### Task brief
The answer must restate the records below word for word.

[Records supplied]

First-principles data

GGA-PBE gives the (11-20) surface of rhombohedral Ga$_2$NAs (R3m) (3.6 Å film) a calculated energy gap of 0.64 eV. GGA-PBE predicts that a neutral B vacancy in BP (I-4m2) (under +1.6% of biaxial strain in the (001) plane, 32-atom cell) has an average nearest-neighbor outward relaxation at the defect site of 0.032 Å and a largest atomic shift in the host crystal of 0.051 Å. GGA-PBEsol predicts that Cd incorporated on the In sublattice ($\mathrm{Cd_{In}}$) (site 1 of 4) in rhombohedral In$_4$As$_3$Sb (R3m) (25% Cd) (remark: doubtful) has a net spin magnetic moment per cell of 0.147 μ_B and a maximum local spin moment of 0.052 μ_B. GGA-PBEsol gives the (110) surface of face-centered cubic Pd (9.6 Å film) a work function Φ of 5.00 eV. When it is measured, the work function is 5.2 eV (single crystal, (110) face, photoemission). WC predicts that the (010) surface of InGa3As3Sb (Cm) (6.3 Å film) (remark: doubtful: it includes the strain energy of another functional's geometry) has a γ$_{surf}$ of 0.59 J/m². GGA-PBEsol predicts that In2Te5 (I4/m) has an effective mass of electrons of 0.30 mₑ. GGA-PBEsol gives rhombohedral ZnSiP$_2$ (R3m) a DOS within ~0.2 eV of E$_F$ of 0.144 states/eV per atom. LDA gives a neutral Cu vacancy (site 2 of 2) in ScCu2AlO4 (P2/m) (32-atom cell) a calculated largest gap near E$_F$ of 2.390 eV and a calculated HOMO-LUMO gap of 0.000 eV. GGA-PBEsol predicts that a (001) slab of CaBi$_2$ (about 9 Å thick) (remark: doubtful) has a DOS within ~0.2 eV of E$_F$ of 0.466 states/eV per atom. PET-OMAD-S+D3(BJ) (machine-learned potential) gives tetragonal Ag$_2$BrCl (P4/mmm) a volume of 20.6 A^3/atom. GGA-PBE predicts that the (010) surface of orthorhombic FeNiB$_2$ (Amm2) (8.4 Å film) (remark: doubtful) has a work function Φ of 4.73 eV. SevenNet-0 (machine-learned potential) gives a neutral vacant O site ($\mathrm{Vac_{O}}$) (site 1 of 2) in tetragonal LuSi$_2$TaO$_8$ (I-4) (24-atom cell, from the pure elements) a defect formation energy of 5.84 eV.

{"formula": "freestanding (111)-oriented monoclinic HfO2 (P21/c) thin film with a thickness of 5 cation layers", "case": "with 1 H2O taken up on each face per 49 Å² cell", "xc": "LDA on r2SCAN+rVV10 geometries", "remark": "not checked against measurements; sensitive to the arrangement of H", "magnitude of the difference between its faces' vacuum levels [eV]": 0.00}
{"formula": "slab model of the tetragonal ZrO2 (100) surface (P42/nmc, free-standing, 8 cation layers)", "case": "indexed on a 3.6 × 3.6 × 5.2 Å cell, with 1 NH3 taken up on each face per 37 Å² cell", "xc": "LDA on r2SCAN+rVV10 geometries", "remark": "not checked against measurements; it may have no barrier to the lower form; sensitive to the arrangement of H; only metastable", "magnitude of the difference between its faces' vacuum levels [eV]": 0.88}
{"formula": "isolated slab with 6 metal-atom layers built from bulk non-polar Pbcn Hf0.5Zr0.5O2 in the (100) orientation", "case": "indexed on a 4.9 × 5.7 × 5.2 Å cell, Hf and Zr in alternate planes, with 2 H2O taken up on each face per 30 Å² cell", "xc": "r2SCAN+rVV10", "remark": "not checked against measurements; sensitive to the arrangement of H", "magnitude of the difference between its faces' vacuum levels [eV]": 0.00, "change in ionisation energy from the bare film (from the bulk band edge, mean of both faces) [eV]": -0.43}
Calculated properties

FeNi4 (I4/m), (231) surface
functional: r²SCAN
work function: 4.52 eV
experiment: FeNi4 (Fm-3m): work function 5 eV

Zr₂NiGa₃ intermetallic (Cm)
functional: r²SCAN
magnetic moment: 0.00 μB per atom

Gd₂AuBi₄ intermetallic (P4̄m2)
functional: r2SCAN+rVV10
volume: 28.7 Å³ per atom

In₂AlN₃ (indium aluminum nitride) (Cmc2₁), (3 1 0) slab
functional: r²SCAN
surface energy: 1.72 J/m²

La₃WO₇ (lanthanum tungsten oxide) (Cmcm)
functional: HSE06
magnetic moment: 0.09 μB per atom

zinc silicate phase III
functional: HSE06
remark: without LO-TO splitting
highest zone-center phonon: 1035 cm⁻¹

PbMn₂O₆ (lead manganese oxide) (P3̄1m), temperature: 300
functional: r2SCAN+U
share of the heat-carrying phonons' scattering that is by four-phonon collisions at 300 K by the Boltzmann equation in r2SCAN+U: 3.3 %
free path beyond which half of the heat is carried at 300 K by the Boltzmann equation in r2SCAN+U: 108.1 nm

B2 CoGa (Pm-3m)
functional: PBEsol
magnetic moment: 0.00 μB per atom

Ba₄In₂O (barium indium oxide) (I4₁/amd)
functional: r²SCAN
magnetic moment: 0.00 μB per atom

orthorhombic ZnGeN2 (Pna21)
functional: strained cells' stresses (r2SCAN)
longitudinal modulus, as AMSET was given it: 324 GPa

TmOI (P4/nmm)
functional: r2SCAN+D4
shear modulus: 24 GPa
Young's modulus: 59 GPa

In2GaS4 (Fd-3m)
functional: r²SCAN
magnetic moment: 0.00 μB per atom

[/Records supplied]

### Solution to the problem
First-principles data

GGA-PBE gives the (11-20) surface of rhombohedral Ga$_2$NAs (R3m) (3.6 Å film) a calculated energy gap of 0.64 eV. GGA-PBE predicts that a neutral B vacancy in BP (I-4m2) (under +1.6% of biaxial strain in the (001) plane, 32-atom cell) has an average nearest-neighbor outward relaxation at the defect site of 0.032 Å and a largest atomic shift in the host crystal of 0.051 Å. GGA-PBEsol predicts that Cd incorporated on the In sublattice ($\mathrm{Cd_{In}}$) (site 1 of 4) in rhombohedral In$_4$As$_3$Sb (R3m) (25% Cd) (remark: doubtful) has a net spin magnetic moment per cell of 0.147 μ_B and a maximum local spin moment of 0.052 μ_B. GGA-PBEsol gives the (110) surface of face-centered cubic Pd (9.6 Å film) a work function Φ of 5.00 eV. When it is measured, the work function is 5.2 eV (single crystal, (110) face, photoemission). WC predicts that the (010) surface of InGa3As3Sb (Cm) (6.3 Å film) (remark: doubtful: it includes the strain energy of another functional's geometry) has a γ$_{surf}$ of 0.59 J/m². GGA-PBEsol predicts that In2Te5 (I4/m) has an effective mass of electrons of 0.30 mₑ. GGA-PBEsol gives rhombohedral ZnSiP$_2$ (R3m) a DOS within ~0.2 eV of E$_F$ of 0.144 states/eV per atom. LDA gives a neutral Cu vacancy (site 2 of 2) in ScCu2AlO4 (P2/m) (32-atom cell) a calculated largest gap near E$_F$ of 2.390 eV and a calculated HOMO-LUMO gap of 0.000 eV. GGA-PBEsol predicts that a (001) slab of CaBi$_2$ (about 9 Å thick) (remark: doubtful) has a DOS within ~0.2 eV of E$_F$ of 0.466 states/eV per atom. PET-OMAD-S+D3(BJ) (machine-learned potential) gives tetragonal Ag$_2$BrCl (P4/mmm) a volume of 20.6 A^3/atom. GGA-PBE predicts that the (010) surface of orthorhombic FeNiB$_2$ (Amm2) (8.4 Å film) (remark: doubtful) has a work function Φ of 4.73 eV. SevenNet-0 (machine-learned potential) gives a neutral vacant O site ($\mathrm{Vac_{O}}$) (site 1 of 2) in tetragonal LuSi$_2$TaO$_8$ (I-4) (24-atom cell, from the pure elements) a defect formation energy of 5.84 eV.

{"formula": "freestanding (111)-oriented monoclinic HfO2 (P21/c) thin film with a thickness of 5 cation layers", "case": "with 1 H2O taken up on each face per 49 Å² cell", "xc": "LDA on r2SCAN+rVV10 geometries", "remark": "not checked against measurements; sensitive to the arrangement of H", "magnitude of the difference between its faces' vacuum levels [eV]": 0.00}
{"formula": "slab model of the tetragonal ZrO2 (100) surface (P42/nmc, free-standing, 8 cation layers)", "case": "indexed on a 3.6 × 3.6 × 5.2 Å cell, with 1 NH3 taken up on each face per 37 Å² cell", "xc": "LDA on r2SCAN+rVV10 geometries", "remark": "not checked against measurements; it may have no barrier to the lower form; sensitive to the arrangement of H; only metastable", "magnitude of the difference between its faces' vacuum levels [eV]": 0.88}
{"formula": "isolated slab with 6 metal-atom layers built from bulk non-polar Pbcn Hf0.5Zr0.5O2 in the (100) orientation", "case": "indexed on a 4.9 × 5.7 × 5.2 Å cell, Hf and Zr in alternate planes, with 2 H2O taken up on each face per 30 Å² cell", "xc": "r2SCAN+rVV10", "remark": "not checked against measurements; sensitive to the arrangement of H", "magnitude of the difference between its faces' vacuum levels [eV]": 0.00, "change in ionisation energy from the bare film (from the bulk band edge, mean of both faces) [eV]": -0.43}
Calculated properties

FeNi4 (I4/m), (231) surface
functional: r²SCAN
work function: 4.52 eV
experiment: FeNi4 (Fm-3m): work function 5 eV

Zr₂NiGa₃ intermetallic (Cm)
functional: r²SCAN
magnetic moment: 0.00 μB per atom

Gd₂AuBi₄ intermetallic (P4̄m2)
functional: r2SCAN+rVV10
volume: 28.7 Å³ per atom

In₂AlN₃ (indium aluminum nitride) (Cmc2₁), (3 1 0) slab
functional: r²SCAN
surface energy: 1.72 J/m²

La₃WO₇ (lanthanum tungsten oxide) (Cmcm)
functional: HSE06
magnetic moment: 0.09 μB per atom

zinc silicate phase III
functional: HSE06
remark: without LO-TO splitting
highest zone-center phonon: 1035 cm⁻¹

PbMn₂O₆ (lead manganese oxide) (P3̄1m), temperature: 300
functional: r2SCAN+U
share of the heat-carrying phonons' scattering that is by four-phonon collisions at 300 K by the Boltzmann equation in r2SCAN+U: 3.3 %
free path beyond which half of the heat is carried at 300 K by the Boltzmann equation in r2SCAN+U: 108.1 nm

B2 CoGa (Pm-3m)
functional: PBEsol
magnetic moment: 0.00 μB per atom

Ba₄In₂O (barium indium oxide) (I4₁/amd)
functional: r²SCAN
magnetic moment: 0.00 μB per atom

orthorhombic ZnGeN2 (Pna21)
functional: strained cells' stresses (r2SCAN)
longitudinal modulus, as AMSET was given it: 324 GPa

TmOI (P4/nmm)
functional: r2SCAN+D4
shear modulus: 24 GPa
Young's modulus: 59 GPa

In2GaS4 (Fd-3m)
functional: r²SCAN
magnetic moment: 0.00 μB per atom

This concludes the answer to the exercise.